** To do **
After locating the line that contains "polar orthorhombic (Pca21) HfO2 with Nb" in the records below, write out exactly that line and each line after it through the one that contains "Mg-Mo co-doped wurtzite", and nothing else.

[[ Entries provided open ]]

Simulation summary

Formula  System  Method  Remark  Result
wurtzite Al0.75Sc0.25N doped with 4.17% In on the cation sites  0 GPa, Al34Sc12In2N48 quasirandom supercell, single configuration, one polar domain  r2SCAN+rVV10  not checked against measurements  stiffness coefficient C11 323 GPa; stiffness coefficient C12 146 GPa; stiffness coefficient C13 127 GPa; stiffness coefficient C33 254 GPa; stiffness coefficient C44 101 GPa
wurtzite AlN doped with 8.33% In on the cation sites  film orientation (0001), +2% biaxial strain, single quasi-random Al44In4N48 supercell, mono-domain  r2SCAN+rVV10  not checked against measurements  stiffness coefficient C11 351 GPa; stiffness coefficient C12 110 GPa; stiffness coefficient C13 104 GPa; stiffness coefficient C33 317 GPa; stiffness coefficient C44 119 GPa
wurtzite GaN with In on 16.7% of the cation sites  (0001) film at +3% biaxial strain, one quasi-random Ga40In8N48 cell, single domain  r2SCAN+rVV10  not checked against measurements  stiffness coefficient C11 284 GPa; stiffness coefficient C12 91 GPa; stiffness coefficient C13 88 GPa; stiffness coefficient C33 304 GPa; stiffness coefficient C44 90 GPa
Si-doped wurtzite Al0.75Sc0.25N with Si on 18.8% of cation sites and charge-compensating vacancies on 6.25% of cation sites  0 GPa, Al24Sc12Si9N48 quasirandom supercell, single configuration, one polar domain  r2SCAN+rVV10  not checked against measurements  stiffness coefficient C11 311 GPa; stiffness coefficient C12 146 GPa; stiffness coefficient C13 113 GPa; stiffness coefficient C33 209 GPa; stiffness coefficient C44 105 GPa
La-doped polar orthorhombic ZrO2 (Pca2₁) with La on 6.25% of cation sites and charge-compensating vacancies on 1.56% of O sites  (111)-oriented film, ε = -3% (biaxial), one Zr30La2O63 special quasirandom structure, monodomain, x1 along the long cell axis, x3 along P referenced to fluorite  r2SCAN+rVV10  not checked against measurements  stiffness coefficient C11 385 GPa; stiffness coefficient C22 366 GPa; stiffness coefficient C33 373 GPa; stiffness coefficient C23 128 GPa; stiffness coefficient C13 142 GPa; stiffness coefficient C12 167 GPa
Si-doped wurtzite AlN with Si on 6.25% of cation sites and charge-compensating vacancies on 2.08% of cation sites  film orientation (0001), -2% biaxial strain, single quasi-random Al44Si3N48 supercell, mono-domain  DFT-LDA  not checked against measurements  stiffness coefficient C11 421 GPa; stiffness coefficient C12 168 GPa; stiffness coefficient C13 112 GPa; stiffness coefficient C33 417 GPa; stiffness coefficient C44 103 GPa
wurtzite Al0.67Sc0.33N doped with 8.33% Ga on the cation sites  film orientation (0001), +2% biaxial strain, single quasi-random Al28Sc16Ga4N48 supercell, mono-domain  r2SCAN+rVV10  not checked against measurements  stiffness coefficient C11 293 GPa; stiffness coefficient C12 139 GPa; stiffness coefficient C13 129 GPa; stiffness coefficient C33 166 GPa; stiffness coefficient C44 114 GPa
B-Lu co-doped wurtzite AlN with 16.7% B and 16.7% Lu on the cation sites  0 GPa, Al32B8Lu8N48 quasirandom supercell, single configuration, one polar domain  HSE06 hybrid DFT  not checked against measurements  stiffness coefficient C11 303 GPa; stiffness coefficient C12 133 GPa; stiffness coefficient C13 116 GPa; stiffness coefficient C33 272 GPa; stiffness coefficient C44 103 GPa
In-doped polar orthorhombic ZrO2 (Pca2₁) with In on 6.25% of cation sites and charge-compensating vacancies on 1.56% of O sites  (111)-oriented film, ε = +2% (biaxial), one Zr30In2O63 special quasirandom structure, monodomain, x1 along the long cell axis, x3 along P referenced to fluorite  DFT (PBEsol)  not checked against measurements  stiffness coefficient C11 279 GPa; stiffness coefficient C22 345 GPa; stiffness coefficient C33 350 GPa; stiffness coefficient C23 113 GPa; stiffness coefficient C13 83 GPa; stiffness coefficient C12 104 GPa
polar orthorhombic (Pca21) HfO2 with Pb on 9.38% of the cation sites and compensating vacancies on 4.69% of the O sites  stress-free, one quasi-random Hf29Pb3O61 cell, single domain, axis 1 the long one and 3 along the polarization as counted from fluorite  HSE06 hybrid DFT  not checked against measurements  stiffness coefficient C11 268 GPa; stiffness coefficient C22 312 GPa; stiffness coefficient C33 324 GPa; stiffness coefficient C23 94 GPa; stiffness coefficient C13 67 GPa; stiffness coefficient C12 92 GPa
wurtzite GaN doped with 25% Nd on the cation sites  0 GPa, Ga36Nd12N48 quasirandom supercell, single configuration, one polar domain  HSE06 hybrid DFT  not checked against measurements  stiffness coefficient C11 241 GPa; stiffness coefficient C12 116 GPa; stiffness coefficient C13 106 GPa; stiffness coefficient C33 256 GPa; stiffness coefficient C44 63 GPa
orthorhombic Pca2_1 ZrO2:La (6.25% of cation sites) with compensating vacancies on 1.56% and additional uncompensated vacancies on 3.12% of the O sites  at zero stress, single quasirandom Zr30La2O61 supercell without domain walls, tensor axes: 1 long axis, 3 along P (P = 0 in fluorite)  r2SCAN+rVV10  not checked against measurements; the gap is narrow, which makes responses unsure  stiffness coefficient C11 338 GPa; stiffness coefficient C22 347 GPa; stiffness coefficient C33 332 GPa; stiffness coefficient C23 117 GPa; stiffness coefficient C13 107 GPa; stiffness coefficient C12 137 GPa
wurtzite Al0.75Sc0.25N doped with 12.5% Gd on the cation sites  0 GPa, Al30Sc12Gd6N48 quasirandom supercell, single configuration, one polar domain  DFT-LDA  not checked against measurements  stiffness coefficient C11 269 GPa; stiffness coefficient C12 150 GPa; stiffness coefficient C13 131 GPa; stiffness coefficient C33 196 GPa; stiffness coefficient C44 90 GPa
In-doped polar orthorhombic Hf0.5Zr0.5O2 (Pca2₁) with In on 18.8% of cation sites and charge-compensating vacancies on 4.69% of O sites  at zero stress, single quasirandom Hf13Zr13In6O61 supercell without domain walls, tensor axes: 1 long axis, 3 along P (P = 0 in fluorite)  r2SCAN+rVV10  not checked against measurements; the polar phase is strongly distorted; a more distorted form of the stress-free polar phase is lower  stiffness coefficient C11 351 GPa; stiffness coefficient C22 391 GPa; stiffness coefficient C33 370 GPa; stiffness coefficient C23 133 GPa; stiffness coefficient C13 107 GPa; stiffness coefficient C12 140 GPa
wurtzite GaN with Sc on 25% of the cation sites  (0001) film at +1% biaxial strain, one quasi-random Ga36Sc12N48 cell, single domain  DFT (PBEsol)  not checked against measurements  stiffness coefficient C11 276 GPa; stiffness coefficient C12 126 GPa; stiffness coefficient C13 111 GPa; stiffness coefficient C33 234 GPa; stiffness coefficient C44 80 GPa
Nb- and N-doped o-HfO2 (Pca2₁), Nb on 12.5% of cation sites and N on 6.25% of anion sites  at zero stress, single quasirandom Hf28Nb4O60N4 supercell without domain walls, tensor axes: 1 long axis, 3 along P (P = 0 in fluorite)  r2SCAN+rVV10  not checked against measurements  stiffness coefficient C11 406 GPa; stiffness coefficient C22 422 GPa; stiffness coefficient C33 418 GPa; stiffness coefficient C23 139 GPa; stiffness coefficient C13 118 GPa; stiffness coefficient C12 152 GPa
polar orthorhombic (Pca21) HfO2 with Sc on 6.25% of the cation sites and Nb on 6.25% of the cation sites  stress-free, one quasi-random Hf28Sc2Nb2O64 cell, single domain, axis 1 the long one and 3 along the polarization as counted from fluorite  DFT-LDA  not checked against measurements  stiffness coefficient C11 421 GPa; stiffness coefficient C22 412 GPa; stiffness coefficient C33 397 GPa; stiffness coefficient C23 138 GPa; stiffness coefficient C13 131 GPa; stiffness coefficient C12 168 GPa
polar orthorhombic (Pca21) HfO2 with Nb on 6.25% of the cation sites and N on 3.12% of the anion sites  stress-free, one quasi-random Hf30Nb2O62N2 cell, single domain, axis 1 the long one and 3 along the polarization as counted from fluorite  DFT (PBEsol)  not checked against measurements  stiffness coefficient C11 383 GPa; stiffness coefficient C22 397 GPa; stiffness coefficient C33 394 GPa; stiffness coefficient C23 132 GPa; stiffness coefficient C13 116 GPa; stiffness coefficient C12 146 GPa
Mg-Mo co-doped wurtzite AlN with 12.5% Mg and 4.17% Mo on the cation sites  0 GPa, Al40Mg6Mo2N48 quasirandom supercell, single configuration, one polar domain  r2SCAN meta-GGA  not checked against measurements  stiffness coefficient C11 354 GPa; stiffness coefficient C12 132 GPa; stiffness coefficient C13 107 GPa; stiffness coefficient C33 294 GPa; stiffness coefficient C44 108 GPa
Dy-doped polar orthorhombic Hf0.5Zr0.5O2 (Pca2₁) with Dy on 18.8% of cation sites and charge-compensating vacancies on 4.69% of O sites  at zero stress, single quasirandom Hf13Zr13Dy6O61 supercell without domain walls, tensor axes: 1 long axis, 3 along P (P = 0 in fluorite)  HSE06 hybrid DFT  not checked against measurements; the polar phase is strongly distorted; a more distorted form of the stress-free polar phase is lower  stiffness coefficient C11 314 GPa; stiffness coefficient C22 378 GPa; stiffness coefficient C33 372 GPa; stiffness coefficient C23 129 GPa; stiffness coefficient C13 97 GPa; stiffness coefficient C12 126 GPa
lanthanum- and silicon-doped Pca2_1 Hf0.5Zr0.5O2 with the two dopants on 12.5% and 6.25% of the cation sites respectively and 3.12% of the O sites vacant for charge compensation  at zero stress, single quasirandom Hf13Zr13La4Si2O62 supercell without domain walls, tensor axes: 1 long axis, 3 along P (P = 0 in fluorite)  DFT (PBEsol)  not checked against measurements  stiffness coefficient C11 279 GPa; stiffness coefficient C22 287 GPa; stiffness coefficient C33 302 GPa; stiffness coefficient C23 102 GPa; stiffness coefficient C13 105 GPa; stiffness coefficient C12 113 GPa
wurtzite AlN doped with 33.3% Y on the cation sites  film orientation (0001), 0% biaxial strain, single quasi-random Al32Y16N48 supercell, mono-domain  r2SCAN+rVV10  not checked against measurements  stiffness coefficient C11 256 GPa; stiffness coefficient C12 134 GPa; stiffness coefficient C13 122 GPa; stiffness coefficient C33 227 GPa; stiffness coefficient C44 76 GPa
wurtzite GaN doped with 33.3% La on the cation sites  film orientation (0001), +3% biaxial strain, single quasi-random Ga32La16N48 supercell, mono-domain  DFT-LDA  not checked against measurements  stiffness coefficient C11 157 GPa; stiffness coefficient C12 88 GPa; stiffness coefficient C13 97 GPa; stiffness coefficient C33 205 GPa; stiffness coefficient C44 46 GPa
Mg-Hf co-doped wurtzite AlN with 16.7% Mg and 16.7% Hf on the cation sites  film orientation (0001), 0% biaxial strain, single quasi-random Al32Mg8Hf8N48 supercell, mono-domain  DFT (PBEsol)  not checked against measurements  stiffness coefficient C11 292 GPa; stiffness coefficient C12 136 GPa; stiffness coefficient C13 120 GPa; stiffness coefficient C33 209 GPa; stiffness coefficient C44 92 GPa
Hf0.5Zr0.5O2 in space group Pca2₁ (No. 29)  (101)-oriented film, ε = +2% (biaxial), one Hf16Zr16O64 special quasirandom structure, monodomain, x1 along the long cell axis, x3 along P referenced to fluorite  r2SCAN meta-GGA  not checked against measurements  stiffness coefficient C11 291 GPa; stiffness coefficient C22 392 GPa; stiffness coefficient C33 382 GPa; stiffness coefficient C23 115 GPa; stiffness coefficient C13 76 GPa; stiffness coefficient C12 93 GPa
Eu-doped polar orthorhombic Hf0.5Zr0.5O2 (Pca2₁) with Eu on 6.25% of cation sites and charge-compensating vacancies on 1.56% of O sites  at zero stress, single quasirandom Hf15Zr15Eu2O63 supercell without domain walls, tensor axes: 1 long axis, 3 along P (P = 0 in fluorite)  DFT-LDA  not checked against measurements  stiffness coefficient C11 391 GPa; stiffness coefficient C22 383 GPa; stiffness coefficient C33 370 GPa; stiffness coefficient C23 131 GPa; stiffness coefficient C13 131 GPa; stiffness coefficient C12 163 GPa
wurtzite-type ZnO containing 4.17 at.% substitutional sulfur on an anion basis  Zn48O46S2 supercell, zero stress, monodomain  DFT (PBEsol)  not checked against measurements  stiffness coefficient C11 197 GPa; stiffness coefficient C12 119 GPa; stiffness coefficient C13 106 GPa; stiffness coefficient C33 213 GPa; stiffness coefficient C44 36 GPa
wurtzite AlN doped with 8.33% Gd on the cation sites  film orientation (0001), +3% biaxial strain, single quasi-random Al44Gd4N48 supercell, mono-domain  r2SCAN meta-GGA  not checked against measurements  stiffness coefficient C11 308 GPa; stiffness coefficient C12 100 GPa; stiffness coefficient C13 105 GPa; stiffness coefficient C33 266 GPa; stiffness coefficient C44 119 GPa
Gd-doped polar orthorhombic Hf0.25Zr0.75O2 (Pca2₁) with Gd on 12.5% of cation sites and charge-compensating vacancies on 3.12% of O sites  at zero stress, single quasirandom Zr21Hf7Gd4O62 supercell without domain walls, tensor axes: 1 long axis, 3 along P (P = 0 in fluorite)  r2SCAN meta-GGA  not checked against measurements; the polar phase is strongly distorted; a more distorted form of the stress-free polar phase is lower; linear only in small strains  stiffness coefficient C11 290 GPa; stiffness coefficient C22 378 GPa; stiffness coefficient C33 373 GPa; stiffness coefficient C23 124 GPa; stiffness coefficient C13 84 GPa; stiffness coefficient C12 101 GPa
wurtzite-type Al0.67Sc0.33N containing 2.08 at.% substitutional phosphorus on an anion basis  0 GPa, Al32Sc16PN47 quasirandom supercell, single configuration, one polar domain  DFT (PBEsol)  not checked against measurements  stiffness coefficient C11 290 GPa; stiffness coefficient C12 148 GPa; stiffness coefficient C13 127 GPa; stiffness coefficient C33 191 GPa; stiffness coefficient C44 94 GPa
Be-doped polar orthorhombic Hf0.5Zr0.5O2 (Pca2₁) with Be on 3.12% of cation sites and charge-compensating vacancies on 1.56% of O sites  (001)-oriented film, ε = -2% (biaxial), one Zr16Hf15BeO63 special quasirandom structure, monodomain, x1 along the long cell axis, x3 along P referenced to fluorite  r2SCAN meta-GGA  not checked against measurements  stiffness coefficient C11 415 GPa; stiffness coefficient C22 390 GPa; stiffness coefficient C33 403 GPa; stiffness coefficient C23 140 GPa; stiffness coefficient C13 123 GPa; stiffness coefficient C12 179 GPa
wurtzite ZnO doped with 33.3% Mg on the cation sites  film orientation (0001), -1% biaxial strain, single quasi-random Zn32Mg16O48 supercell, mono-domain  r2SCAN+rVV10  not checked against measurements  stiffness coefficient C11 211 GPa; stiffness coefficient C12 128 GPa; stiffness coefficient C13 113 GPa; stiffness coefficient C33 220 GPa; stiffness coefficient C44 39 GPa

[[ Entries provided closed ]]

** Exercise result **
polar orthorhombic (Pca21) HfO2 with Nb on 6.25% of the cation sites and N on 3.12% of the anion sites  stress-free, one quasi-random Hf30Nb2O62N2 cell, single domain, axis 1 the long one and 3 along the polarization as counted from fluorite  DFT (PBEsol)  not checked against measurements  stiffness coefficient C11 383 GPa; stiffness coefficient C22 397 GPa; stiffness coefficient C33 394 GPa; stiffness coefficient C23 132 GPa; stiffness coefficient C13 116 GPa; stiffness coefficient C12 146 GPa
Mg-Mo co-doped wurtzite AlN with 12.5% Mg and 4.17% Mo on the cation sites  0 GPa, Al40Mg6Mo2N48 quasirandom supercell, single configuration, one polar domain  r2SCAN meta-GGA  not checked against measurements  stiffness coefficient C11 354 GPa; stiffness coefficient C12 132 GPa; stiffness coefficient C13 107 GPa; stiffness coefficient C33 294 GPa; stiffness coefficient C44 108 GPa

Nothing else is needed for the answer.